### Problem
Please restate, word for word, the lines below that begin at the one with "0.059 0.024 |" and end at the one with "-0.257 0.000 |". Leave out all other lines.
*** Block opens ***
| O5 | 0.024 -0.008 0.008 | -0.009 -0.021 -0.016 | -0.023 0.089 -0.126 | -0.001 0.009 0.032 | -0.005 0.005 -0.001 |
| O6 | -0.045 0.045 -0.034 | -0.013 -0.036 0.009 | 0.036 -0.029 0.032 | 0.232 -0.069 -0.016 | -0.039 0.004 0.004 |
| O7 | -0.009 0.019 -0.003 | -0.013 -0.036 -0.004 | 0.004 0.014 0.046 | 0.004 -0.041 -0.144 | 0.005 -0.052 -0.123 |
| O8 | -0.002 0.003 -0.022 | -0.009 -0.004 -0.036 | 0.013 0.001 0.070 | 0.005 -0.036 -0.104 | -0.007 0.021 0.017 |
| O9 | 0.014 -0.020 0.069 | 0.012 -0.032 0.037 | 0.002 0.012 -0.025 | -0.003 0.045 0.136 | 0.007 -0.029 -0.066 |
| O10 | 0.057 -0.066 -0.112 | 0.010 -0.048 -0.048 | -0.008 0.018 -0.046 | -0.024 -0.134 0.066 | 0.012 0.038 -0.029 |
| O11 | 0.002 -0.006 0.023 | -0.021 -0.007 -0.035 | 0.007 0.043 0.035 | -0.130 0.051 -0.003 | -0.119 0.037 0.006 |
| O12 | 0.006 -0.006 -0.004 | -0.070 -0.028 -0.007 | -0.036 0.012 0.035 | -0.014 -0.063 0.030 | -0.024 -0.142 0.067 |
| O13 | 0.039 -0.029 0.018 | -0.011 -0.041 -0.025 | -0.018 0.018 -0.034 | -0.059 0.024 0.003 | -0.005 0.010 -0.014 |
| O14 | -0.049 0.030 -0.083 | 0.008 -0.004 -0.016 | 0.027 -0.035 0.058 | 0.064 -0.025 0.004 | 0.048 -0.013 -0.009 |
| O15 | -0.073 0.067 0.112 | 0.065 -0.074 -0.148 | 0.029 0.006 0.056 | 0.027 0.194 -0.124 | -0.010 -0.037 0.035 |
| O16 | -0.008 0.021 0.016 | 0.016 -0.010 -0.006 | 0.058 -0.080 -0.200 | 0.003 0.017 -0.008 | 0.005 0.033 -0.021 |
| O17 | 0.054 -0.024 0.060 | 0.013 -0.017 0.018 | -0.008 0.011 0.002 | 0.002 0.013 0.059 | -0.001 0.008 0.016 |
| O18 | -0.032 0.030 -0.008 | 0.004 -0.029 0.023 | 0.019 -0.009 0.055 | 0.082 -0.029 0.000 | -0.001 -0.003 0.009 |
| O19 | -0.010 0.005 -0.022 | 0.005 -0.012 -0.030 | 0.003 -0.035 0.064 | 0.007 -0.021 -0.090 | 0.001 0.003 0.021 |
| O20 | -0.008 0.024 -0.069 | 0.023 0.008 -0.015 | 0.003 0.052 -0.031 | 0.003 -0.021 -0.054 | 0.001 -0.008 -0.039 |
| O21 | 0.005 -0.035 0.069 | -0.019 0.085 -0.092 | -0.016 -0.025 0.035 | -0.007 0.060 0.146 | -0.001 0.009 0.033 |
| O22 | 0.109 -0.046 -0.053 | -0.009 0.035 0.026 | -0.053 0.026 0.049 | -0.028 -0.182 0.095 | 0.002 0.025 -0.014 |
| O23 | 0.019 -0.017 0.026 | -0.012 -0.006 -0.056 | -0.019 -0.004 0.016 | -0.074 0.030 -0.005 | 0.014 -0.004 0.006 |
| O24 | 0.041 -0.021 -0.023 | -0.018 0.001 -0.027 | -0.035 0.005 0.075 | -0.005 -0.048 0.023 | -0.003 -0.021 0.014 |
| O25 | 0.033 -0.050 0.024 | 0.021 0.062 0.013 | -0.019 0.014 -0.061 | -0.088 0.030 0.006 | -0.004 0.001 -0.004 |
| O26 | -0.030 0.046 -0.067 | 0.009 -0.042 -0.004 | 0.034 -0.036 0.076 | 0.095 -0.034 -0.002 | 0.316 -0.097 -0.021 |
| O27 | -0.092 0.049 0.045 | 0.032 0.013 -0.024 | 0.097 -0.066 -0.162 | 0.039 0.340 -0.178 | -0.012 -0.105 0.055 |
| O28 | -0.112 0.058 0.091 | 0.013 0.011 0.022 | 0.076 -0.036 -0.020 | 0.004 0.022 -0.009 | 0.004 0.063 -0.038 |
| O29 | 0.029 -0.055 0.055 | -0.017 0.068 -0.099 | -0.018 -0.016 0.010 | -0.002 0.025 0.097 | -0.012 0.116 0.334 |
| O30 | -0.024 0.039 -0.052 | 0.024 0.018 -0.006 | 0.011 -0.048 0.006 | 0.233 -0.088 -0.007 | -0.052 0.018 0.005 |
| O31 | -0.031 0.023 -0.048 | 0.017 0.041 0.009 | -0.016 0.010 -0.051 | -0.001 -0.028 -0.109 | 0.001 0.001 0.021 |
| O32 | -0.001 0.003 -0.041 | -0.005 0.015 0.019 | 0.007 -0.049 0.021 | 0.006 -0.033 -0.085 | -0.003 0.000 -0.007 |
| O33 | 0.019 -0.008 0.026 | -0.017 -0.007 -0.032 | -0.019 0.069 -0.102 | -0.015 0.073 0.239 | 0.001 -0.014 -0.027 |
| O34 | 0.030 -0.028 -0.027 | -0.021 0.005 -0.039 | -0.027 0.017 0.069 | -0.027 -0.162 0.084 | 0.005 0.072 -0.031 |
| O35 | 0.030 -0.018 0.044 | 0.004 0.035 0.002 | -0.040 0.012 -0.076 | -0.123 0.059 -0.001 | 0.021 -0.017 0.005 |
| O36 | 0.049 -0.040 -0.065 | -0.012 0.023 -0.007 | -0.031 0.018 -0.050 | -0.015 -0.074 0.040 | -0.019 -0.120 0.069 |
| Se1 | 0.004 -0.004 0.013 | -0.068 -0.092 -0.002 | -0.009 0.026 0.111 | 0.058 0.021 0.049 | 0.058 0.059 0.024 |
| Se2 | -0.106 0.053 0.122 | -0.022 -0.054 0.093 | 0.075 -0.037 -0.028 | -0.107 -0.134 0.024 | 0.019 0.097 -0.018 |
| Se3 | 0.002 0.023 -0.007 | 0.016 -0.034 -0.035 | 0.022 0.007 -0.206 | -0.010 -0.004 -0.011 | 0.000 -0.014 0.011 |
| Se4 | 0.043 -0.042 -0.025 | -0.024 0.010 -0.084 | -0.015 0.021 0.149 | 0.050 0.064 0.011 | 0.003 -0.040 0.005 |
| Se5 | 0.042 -0.028 -0.031 | -0.023 -0.006 -0.081 | -0.048 -0.028 0.122 | 0.031 0.017 0.030 | -0.004 0.009 -0.015 |
| Se6 | -0.080 0.047 0.101 | 0.028 -0.012 -0.131 | 0.038 -0.028 0.079 | -0.045 -0.095 -0.012 | 0.005 0.014 -0.028 |
| Se7 | -0.078 0.047 0.072 | 0.038 -0.002 0.032 | 0.069 -0.039 0.039 | -0.027 -0.004 -0.021 | -0.021 -0.026 0.010 |
| Se8 | 0.080 -0.050 -0.127 | -0.007 -0.050 -0.033 | -0.022 0.069 -0.068 | 0.034 0.051 -0.003 | -0.004 -0.016 0.030 |
| Se9 | 0.049 -0.032 -0.061 | 0.009 0.067 0.032 | -0.079 0.044 -0.128 | 0.058 0.019 0.030 | -0.001 0.053 -0.036 |
| Se10 | -0.056 0.055 0.021 | 0.039 0.022 -0.071 | 0.054 -0.024 -0.166 | -0.116 -0.137 -0.027 | 0.029 0.041 -0.012 |
| Se11 | -0.074 0.034 0.064 | 0.032 -0.026 -0.160 | 0.070 -0.060 0.042 | -0.044 -0.043 -0.014 | -0.153 -0.257 0.000 |
| Se12 | 0.092 -0.067 -0.057 | 0.007 0.067 0.044 | -0.056 0.002 0.006 | 0.047 0.074 -0.001 | 0.001 -0.011 0.009 |
| Sr1 | 0.040 -0.028 -0.024 | -0.036 -0.012 0.032 | -0.029 0.065 0.132 | -0.001 -0.008 0.005 | 0.000 0.004 -0.001 |
| Sr2 | 0.056 -0.035 -0.022 | -0.038 -0.108 -0.140 | -0.014 -0.005 0.120 | -0.001 -0.009 0.007 | -0.001 -0.006 0.000 |
| Sr3 | 0.063 -0.083 -0.025 | -0.044 0.100 0.191 | -0.057 -0.016 0.056 | -0.001 -0.005 0.003 | -0.001 -0.002 0.006 |
| Sr4 | 0.077 -0.011 -0.038 | -0.060 -0.038 -0.096 | -0.090 0.134 0.261 | 0.000 -0.005 0.003 | 0.003 -0.008 0.003 |
| Ba1 | 0.003 0.001 -0.071 | 0.054 -0.061 -0.108 | 0.005 -0.026 -0.149 | -0.001 -0.005 0.003 | 0.000 0.000 0.001 |
| Ba2 | -0.029 -0.037 -0.009 | 0.008 -0.050 -0.047 | 0.033 0.000 0.057 | 0.001 0.003 -0.001 | 0.002 0.003 -0.001 |
| Ba3 | 0.011 -0.002 -0.039 | -0.042 -0.031 -0.045 | -0.015 0.085 -0.196 | 0.001 0.007 -0.004 | 0.006 0.002 0.004 |
| Ba4 | 0.016 0.045 0.083 | -0.022 0.129 -0.148 | -0.045 -0.012 0.140 | 0.003 0.005 -0.002 | 0.002 0.001 -0.007 |
| Ba5 | 0.025 0.023 -0.072 | -0.010 -0.037 0.027 | 0.008 0.084 -0.183 | 0.002 0.004 0.000 | -0.004 0.007 0.000 |
| Ba6 | 0.009 -0.004 0.025 | -0.015 0.104 -0.140 | -0.012 -0.068 0.187 | -0.001 0.007 -0.004 | -0.001 -0.003 -0.001 |
| Pb1 | -0.313 0.231 0.416 | 0.059 -0.122 0.651 | 0.150 -0.101 0.204 | 0.000 0.006 -0.005 | -0.001 0.002 0.002 |
| Pb2 | 0.233 -0.198 -0.375 | 0.043 0.222 0.192 | -0.126 -0.009 -0.372 | 0.001 -0.004 0.002 | 0.000 0.001 -0.001 |

The lowest mode of ordering F1-24 (P1), at 35 cm⁻¹ (A). Its kinetic energy and motion: Pb 56%, O 25%. The arrows give the atoms' displacements, much enlarged and seen along two edges of the cell. Those under 15% of the largest are left out.

The highest mode of ordering F1-24 (P1), at 813 cm⁻¹ (A). Its kinetic energy and motion: O 88%; stretches Se–O. The arrows give the atoms' displacements, much enlarged and seen along two edges of the cell. Those under 15% of the largest are left out.

#### Convergence and error bars

To test the settings, a mode was frozen in, by 0.03 Å for the atom that moves most, in both senses. The table has its normal coordinate Q in Å √amu, and the returned forces projected on it, in eV/(Å √amu). The frequency is 521.47 times the root of (F₋ − F₊)/2Q.

| Mode | k-mesh | Cutoff (eV) | Q | F₊ | F₋ | cm⁻¹ |
| --- | --- | --- | --- | --- | --- | --- |
| 52 cm⁻¹ (A) | 3×3×2 | 500 | 0.48351 | -0.004758 | 0.004792 | 51.82 |
| 52 cm⁻¹ (A) | 4×4×4 | 500 | 0.48351 | -0.004758 | 0.004791 | 51.82 |
| 52 cm⁻¹ (A) | 3×3×2 | 650 | 0.48351 | -0.004760 | 0.004771 | 51.77 |
| 813 cm⁻¹ (A) | 3×3×2 | 500 | 0.17726 | -0.404582 | 0.460286 | 814.49 |
| 813 cm⁻¹ (A) | 4×4×4 | 500 | 0.17726 | -0.404580 | 0.460287 | 814.49 |
| 813 cm⁻¹ (A) | 3×3×2 | 650 | 0.17726 | -0.405381 | 0.459806 | 814.64 |

So the mode at 52 cm⁻¹ (A) moves by 0.00 for the finer mesh, 0.05 for the higher cutoff, 0.14 for freezing the mode in place of single atoms and 0.23 for the noise in the force constants, which add in quadrature to ±0.3 cm⁻¹.

So the mode at 813 cm⁻¹ (A) moves by 0.00 for the finer mesh, 0.15 for the higher cutoff, 1.11 for freezing the mode in place of single atoms and 0.07 for the noise in the force constants, which add in quadrature to ±1.2 cm⁻¹.

The error bars are numerical, and rounded up. They leave out the functional's own error, which is usually the larger, and all effects of temperature.

#### Against the learned potential

The search kept no frequencies for this cell, so they can't be compared.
*** Block closes ***
### Solution for this task
| Se1 | 0.004 -0.004 0.013 | -0.068 -0.092 -0.002 | -0.009 0.026 0.111 | 0.058 0.021 0.049 | 0.058 0.059 0.024 |
| Se2 | -0.106 0.053 0.122 | -0.022 -0.054 0.093 | 0.075 -0.037 -0.028 | -0.107 -0.134 0.024 | 0.019 0.097 -0.018 |
| Se3 | 0.002 0.023 -0.007 | 0.016 -0.034 -0.035 | 0.022 0.007 -0.206 | -0.010 -0.004 -0.011 | 0.000 -0.014 0.011 |
| Se4 | 0.043 -0.042 -0.025 | -0.024 0.010 -0.084 | -0.015 0.021 0.149 | 0.050 0.064 0.011 | 0.003 -0.040 0.005 |
| Se5 | 0.042 -0.028 -0.031 | -0.023 -0.006 -0.081 | -0.048 -0.028 0.122 | 0.031 0.017 0.030 | -0.004 0.009 -0.015 |
| Se6 | -0.080 0.047 0.101 | 0.028 -0.012 -0.131 | 0.038 -0.028 0.079 | -0.045 -0.095 -0.012 | 0.005 0.014 -0.028 |
| Se7 | -0.078 0.047 0.072 | 0.038 -0.002 0.032 | 0.069 -0.039 0.039 | -0.027 -0.004 -0.021 | -0.021 -0.026 0.010 |
| Se8 | 0.080 -0.050 -0.127 | -0.007 -0.050 -0.033 | -0.022 0.069 -0.068 | 0.034 0.051 -0.003 | -0.004 -0.016 0.030 |
| Se9 | 0.049 -0.032 -0.061 | 0.009 0.067 0.032 | -0.079 0.044 -0.128 | 0.058 0.019 0.030 | -0.001 0.053 -0.036 |
| Se10 | -0.056 0.055 0.021 | 0.039 0.022 -0.071 | 0.054 -0.024 -0.166 | -0.116 -0.137 -0.027 | 0.029 0.041 -0.012 |
| Se11 | -0.074 0.034 0.064 | 0.032 -0.026 -0.160 | 0.070 -0.060 0.042 | -0.044 -0.043 -0.014 | -0.153 -0.257 0.000 |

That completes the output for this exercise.